» **Task details**
Nothing in the data may change. Copy all of it exactly.
======== Records shown ========
When NaTiNCl (R3m) is calculated with GGA-PBEsol, the mean Fermi velocity ⟨v$_{F}$⟩ is 1.525 10⁵ m/s and the largest on-site spin moment is 0.570 μB.
When BiSbGa$_{2}$Te$_{6}$ (Pm) is calculated with PBE+D3(BJ), the lattice parameter a is 7.266 Å, the b-axis lattice constant is 4.115 Å, the c is 10.00 Å, the calculated density is 7.051 g cm⁻³, the average nearest-neighbor distance ⟨d$_{NN}$⟩ is 2.884 Å and the lattice parameter β (conventional cell) is 103.2 degrees.
When ordered Ta$_{0.5}$Nb$_{0.5}$C (Fd$\bar{3}$m) is calculated with LDA, the DOS within ~0.4 eV of E$_{F}$ is 0.331 states/eV per atom and the total energy with respect to the P4/mmm-ordered phase is -0.949 meV/atom.
We ran PBE+D3(BJ) on BiSb$_{3}$Se$_{2}$Te$_{4}$ (R3m) and found that its E$_{form}$ is -0.18 eV/atom.
When InGaAlP3 (Cm) (+0.8% biaxial strain in the (100) plane) is calculated with rev-vdW-DF2, the hole effective mass (harmonic mean over directions) is 0.234 m0.
We ran GGA-PBE on barium strontium titanium oxide (BaSrTi$_{2}$O$_{6}$) (P4/mmm) (+1% axial strain in the [001] direction) (remark: doubtful) and found that its hole effective mass (harmonic mean over directions) is 1.208 m0.
When titanium silicide (Ti$_{2}$Si) (Fd$\bar{3}$m) is calculated with GGA-PBEsol, the E$_{form}$ is -0.11 eV/atom.
When rock-salt InN is calculated with AM05, the Hill-averaged shear modulus G$_{H}$ is 102.3 GPa, the VRH-averaged elastic modulus E is 257.5 GPa, the elastic constant C$_{11}$ is 282.6 GPa, the elastic constant C$_{12}$ is 125.2 GPa and the elastic constant C$_{44}$ is 122.0 GPa.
========
» **Answer to this task**
When NaTiNCl (R3m) is calculated with GGA-PBEsol, the mean Fermi velocity ⟨v$_{F}$⟩ is 1.525 10⁵ m/s and the largest on-site spin moment is 0.570 μB.
When BiSbGa$_{2}$Te$_{6}$ (Pm) is calculated with PBE+D3(BJ), the lattice parameter a is 7.266 Å, the b-axis lattice constant is 4.115 Å, the c is 10.00 Å, the calculated density is 7.051 g cm⁻³, the average nearest-neighbor distance ⟨d$_{NN}$⟩ is 2.884 Å and the lattice parameter β (conventional cell) is 103.2 degrees.
When ordered Ta$_{0.5}$Nb$_{0.5}$C (Fd$\bar{3}$m) is calculated with LDA, the DOS within ~0.4 eV of E$_{F}$ is 0.331 states/eV per atom and the total energy with respect to the P4/mmm-ordered phase is -0.949 meV/atom.
We ran PBE+D3(BJ) on BiSb$_{3}$Se$_{2}$Te$_{4}$ (R3m) and found that its E$_{form}$ is -0.18 eV/atom.
When InGaAlP3 (Cm) (+0.8% biaxial strain in the (100) plane) is calculated with rev-vdW-DF2, the hole effective mass (harmonic mean over directions) is 0.234 m0.
We ran GGA-PBE on barium strontium titanium oxide (BaSrTi$_{2}$O$_{6}$) (P4/mmm) (+1% axial strain in the [001] direction) (remark: doubtful) and found that its hole effective mass (harmonic mean over directions) is 1.208 m0.
When titanium silicide (Ti$_{2}$Si) (Fd$\bar{3}$m) is calculated with GGA-PBEsol, the E$_{form}$ is -0.11 eV/atom.
When rock-salt InN is calculated with AM05, the Hill-averaged shear modulus G$_{H}$ is 102.3 GPa, the VRH-averaged elastic modulus E is 257.5 GPa, the elastic constant C$_{11}$ is 282.6 GPa, the elastic constant C$_{12}$ is 125.2 GPa and the elastic constant C$_{44}$ is 122.0 GPa.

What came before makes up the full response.